■ Task to carry out
Using the records below, output the stretch that opens with the line containing "## Ba₂CaB₂SeS₅ (Cm, no. 8)" and closes with the line containing "0.428 states/eV per atom |", exactly and including both lines, with nothing more.

(Stored items)
Simulation summary

r²SCAN run on LaMg2Ag4 (I4/mmm, No. 139) finished: states at the Fermi level = 0.55 per eV per atom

ordered Ga0.75Al0.25As (P1), neutral As-on-Ga antisite defect (As_Ga) (site 2 of 3), 32-atom supercell under +1% (001) biaxial strain ({311} of the parent cubic lattice), pure-element chemical potentials by PW91 (remark: doubtful: it includes the strain energy of another functional's geometry) → energy of formation 2.15 eV
tetragonal GaAgS2 (110) surface, thickness t = 4.1 Å by HSE06@PBE → calculated lowest direct band-gap energy E_dir 3.837 eV; vs lab value: bulk GaAgS2 (I-42d): band gap = 2.67 eV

Computed values

Compound & Symmetry & System & Functional & Remark & Result \\
\hline
Mg2VO3 & Immm, orthorhombic & +1% uniaxial strain along [010] & DFT-PBEsol & - & CBM effective mass 0.38 m₀ \\
Fe5B2Ga & I4/mcm, tetragonal & - & SevenNet-l3i5 (machine-learned potential) & without LO-TO splitting & maximum zone-center phonon frequency (no LO-TO splitting) 541 cm⁻¹ \\
YNbO4 & P-4m2, tetragonal & - & DFT-PBEsol & doubtful & CBM effective mass 0.60 m₀ \\
Fe2PdMn6 & C2/m, monoclinic & - & SevenNet-0 (machine-learned potential) & not the ground state & E_f 0.08 eV/atom \\
Rh6CoNiAl8 & I4/mmm, tetragonal & +1.5% biaxial strain in the (001) plane & DFT-PBEsol & - & volume 13.0 Å³ per atom \\
YCoC & P42/mmc & - & DFT-HSE06 & doubtful & E_f -0.38 eV/atom \\
PbCd2ZnSe4 & Cm, monoclinic & +1.6% biaxial strain in the (010) plane & B3LYP & - & theoretical direct gap Eg,dir 2.099 eV \\
WTa3Se8 & P-6m2, hexagonal & - & SCAN & doubtful: it includes the strain energy of another functional's geometry & E_f -0.75 eV/atom \\
TiNbPd8 & P4/m & at 6 GPa & HISS & - & theoretical band gap Eg 0.00 eV \\
C4H8I4Sn & P-42_1c, tetragonal & at 4.5 GPa & rVV10 & - & theoretical band gap Eg 2.57 eV \\
Sc5BiSe4 & Immm, orthorhombic & +1% biaxial strain in the (001) plane, other dimensions held & DFT-r2SCAN & - & density of states N(E) averaged over approximately EF ± 0.2 eV 0.576 states/eV per atom; strain energy Es 2.507 meV per atom; mean in-plane stress σ∥ (positive = tensile) 1.775 GPa \\
ScVTa2O8 & P2, monoclinic & +3% biaxial strain in the (001) plane & PET-OMat-S (machine-learned potential) & - & strain energy Es 18.38 meV per atom; mean in-plane stress σ∥ (positive = tensile) 8.090 GPa \\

Calculated properties

Compound	Space group	Theory	Remark	Energy at which direct absorption first reaches 1 per micrometre [eV]	Computed excess of the optical onset over the energy gap [eV]	Energy at which direct absorption first reaches 10 per micrometre [eV]	Direct absorption coefficient at 589 nm [per μm]	Ideal solar conversion efficiency of a 0.5 micron thick PV cell without phonon-assisted absorption [%]
RaPtO3	P63mc, hexagonal	r2SCAN shifted to the HSE06 gap	-	4.13	0.45	4.56	0.00	0.0
RbLuP2S6	P-1, triclinic	r2SCAN shifted to the HSE06 gap	-	3.75	0.11	4.20	0.00	0.4
LuCr4Am3O12	Pm	r2SCAN+U shifted to the HSE06 gap	-	3.14	0.10	3.21	0.00	3.0
ZnCm2(SO4)2(TeO3)2	P-1, triclinic	r2SCAN shifted to the HSE06 gap	-	5.94	0.11	6.05	0.00	0.0
C16H14O10	P-1, triclinic	r2SCAN+rVV10 shifted to the HSE06 gap	-	3.62	0.29	3.62	0.00	0.7
CaGaTaO5	C2/c, monoclinic	r2SCAN shifted to the HSE06 gap	-	5.65	0.34	6.12	0.00	0.0
GdBiI6	C2	r2SCAN+rVV10 shifted to the HSE06 gap	-	3.71	0.25	4.24	0.00	0.5
CaSb2O4	P42/mbc, tetragonal	r2SCAN shifted to the HSE06 gap	-	4.08	0.48	4.43	0.00	0.0
KY(SeO3)2	Pnma, orthorhombic	r2SCAN shifted to the HSE06 gap	-	5.91	0.20	6.07	0.00	0.0
Ca2ZnWN4	Pmn21	r2SCAN shifted to the HSE06 gap	-	3.65	0.26	4.14	0.00	0.8
LaICl2	P21/m, monoclinic	r2SCAN+rVV10 shifted to the HSE06 gap	-	4.22	0.14	4.45	0.00	0.0
MnInBr2Cl	P21/m, monoclinic	r2SCAN+U+rVV10 shifted to the HSE06 gap	-	3.90	0.35	3.97	0.00	0.1
GdBi3V4O16	C222	r2SCAN shifted to the HSE06 gap	-	3.98	0.01	4.00	0.00	0.0
Pb7Br2F12	P-6, hexagonal	r2SCAN shifted to the HSE06 gap	-	5.25	0.06	5.49	0.00	0.0
C9H13NO6	P21, monoclinic	r2SCAN+rVV10 shifted to the HSE06 gap	-	7.05	0.02	7.40	0.00	0.0
C8H8F6N2O4S2	Cc, monoclinic	r2SCAN+rVV10 shifted to the HSE06 gap	-	5.80	0.00	5.97	0.00	0.0
Na2S2O7	P-1	r2SCAN shifted to the HSE06 gap	-	8.50	1.11	9.26	0.00	0.0
Al2Se2IBr	Cm	r2SCAN+rVV10 shifted to the HSE06 gap	-	3.98	1.19	4.88	0.00	0.9
C4H6DyFO6	C2/m, monoclinic	r2SCAN+rVV10 shifted to the HSE06 gap	4f levels left out	6.85	0.25	7.33	0.00	0.0
Sr2NdCu2NbO8	I4/mcm, tetragonal	r2SCAN shifted to the HSE06 gap	4f levels left out	3.17	0.57	3.30	0.00	2.3
CsCrUO6	P21/c	r2SCAN+U shifted to the HSE06 gap	-	3.50	0.00	4.49	0.00	1.2
C12H10Cl2HgN4O2	P2/c	r2SCAN+rVV10 shifted to the HSE06 gap	-	3.88	0.00	3.94	0.00	0.1
C12H10Cl2HgN4	P-1	r2SCAN+rVV10 shifted to the HSE06 gap	-	4.36	0.11	4.52	0.00	0.0
La3BiO4Br4	Pmm2, orthorhombic	r2SCAN+rVV10 shifted to the HSE06 gap	-	4.79	0.28	5.08	0.00	0.0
Simulation summary

According to DFT-r2SCAN, Ce2AlSi3 (space group Imm2, No. 44) has a maximum on-site magnetic moment of 0.94 μ_B, a spontaneous magnetization of 0.00 T, a magnitude of the spin polarisation of the Fermi-level density of states of 0.0 % and an energy by which FM order is favored over the best competing order of -10 meV per magnetic atom. According to DFT-r2SCAN, orthorhombic YPdAl has a volumetric mass density of 6.21 g/cm³, an E_compound − E_competing phases of -51 meV/atom, a cohesive energy Ec of 4.85 eV atom⁻¹ and a density of states at the Fermi level of 0.44 per eV per atom.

## MnCuF₆ (R3̄, no. 148)
GGA-PBEsol results
remark: not the ground state
transverse speed of sound in a polycrystal: 2.263 km/s
elastic Debye temperature: 329.5 K

## CaMgAgY (F4̄3m, no. 216), uniaxially strained by +3.6% along [110]
optB88-vdW results
lowest optical phonon at the zone centre (negative if imaginary): 73.06 cm⁻¹

## Zn₃PI₃ (Pm, no. 6)
GGA-PBEsol results
static permittivity: 9.3

## Ba₂CaB₂SeS₅ (Cm, no. 8)
GGA-PBEsol results
longitudinal speed of sound in a polycrystal: 4.221 km/s
transverse speed of sound in a polycrystal: 2.158 km/s
elastic Debye temperature: 250.6 K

DFT results

| formula | symmetry | case | method | remark | result |
|---|---|---|---|---|---|
| V3Cr4 | R3m | (11-20) surface, 8.1 Å film | HSE06 hybrid DFT | - | vacuum work function 4.87 eV |
| trigonal Ge₂Si₅C₅ | P3m1 | Siᵢ× defect, cell size N_atoms = 48 | r2SCAN meta-GGA | - | DOS within ~0.4 eV of EF 0.092 states/eV per atom |
| tetragonal HgCd₄SeTe₄ | I4̄ | - | HLE17 | - | calculated largest gap near EF 0.996 eV; calculated electronic gap between occupied and empty levels 0.996 eV |
| cubic Al₁₆Ir₇Ti₆ | Fm3̄m | Ta_Ti defect, 1/6 substitution | r²SCAN+SOC | - | DOS within ~0.4 eV of EF 0.428 states/eV per atom |
| 6R-TaS2 | R3m | - | vdW-DF-C09 | doubtful: a reported test of magnetic order or of stability may not show what is said of it | DOS within ~0.4 eV of EF 0.524 states/eV per atom |
| Cu3SbS4 | Pmn21 | Pb substituting for Cu (site 1 of 2), 1 in 12 | HSE06 hybrid DFT | - | DOS within ~0.4 eV of EF 0.317 states/eV per atom |
| Mg2Au9Ag | P4/mmm | neutral Ag interstitial, 48-atom cell | r2SCAN meta-GGA | - | DOS within ~0.4 eV of EF 0.277 states/eV per atom |
| trigonal MoCrCN | P3m1 | (112̄0) face, thickness t = 8.3 Å | GGA-PBEsol | - | vacuum work function 4.28 eV |
| cubic BiAu₄Ba | F4̄3m | Sr_Ba defect, dopant: Sr, 25% | HSE06 hybrid DFT | - | DOS within ~0.4 eV of EF 0.259 states/eV per atom |
| CoAg | R-3m | Mn substituting for Co, 1 in 16 | HSE06 hybrid DFT | doubtful: the cells may be in different spin or electronic states, so their differences needn't come from the stated change | DOS within ~0.4 eV of EF 0.307 states/eV per atom; electron spin polarization in an energy window around EF -24.99 %; net spin magnetization integrated over the cell 35.98 μ_B |
| tetragonal CuPt₆Zr | P4/mmm | Pt_Zr× defect, 32-atom supercell, referenced to the pure elements | GGA-PBEsol | - | formation energy 4.62 eV |
| rhombohedral Sc₂GeTe | R3̄m | Sc_Ge× defect, 28-atom supercell, referenced to the pure elements | r2SCAN meta-GGA | - | formation energy 4.47 eV |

■ Response area
## Ba₂CaB₂SeS₅ (Cm, no. 8)
GGA-PBEsol results
longitudinal speed of sound in a polycrystal: 4.221 km/s
transverse speed of sound in a polycrystal: 2.158 km/s
elastic Debye temperature: 250.6 K

DFT results

| formula | symmetry | case | method | remark | result |
|---|---|---|---|---|---|
| V3Cr4 | R3m | (11-20) surface, 8.1 Å film | HSE06 hybrid DFT | - | vacuum work function 4.87 eV |
| trigonal Ge₂Si₅C₅ | P3m1 | Siᵢ× defect, cell size N_atoms = 48 | r2SCAN meta-GGA | - | DOS within ~0.4 eV of EF 0.092 states/eV per atom |
| tetragonal HgCd₄SeTe₄ | I4̄ | - | HLE17 | - | calculated largest gap near EF 0.996 eV; calculated electronic gap between occupied and empty levels 0.996 eV |
| cubic Al₁₆Ir₇Ti₆ | Fm3̄m | Ta_Ti defect, 1/6 substitution | r²SCAN+SOC | - | DOS within ~0.4 eV of EF 0.428 states/eV per atom |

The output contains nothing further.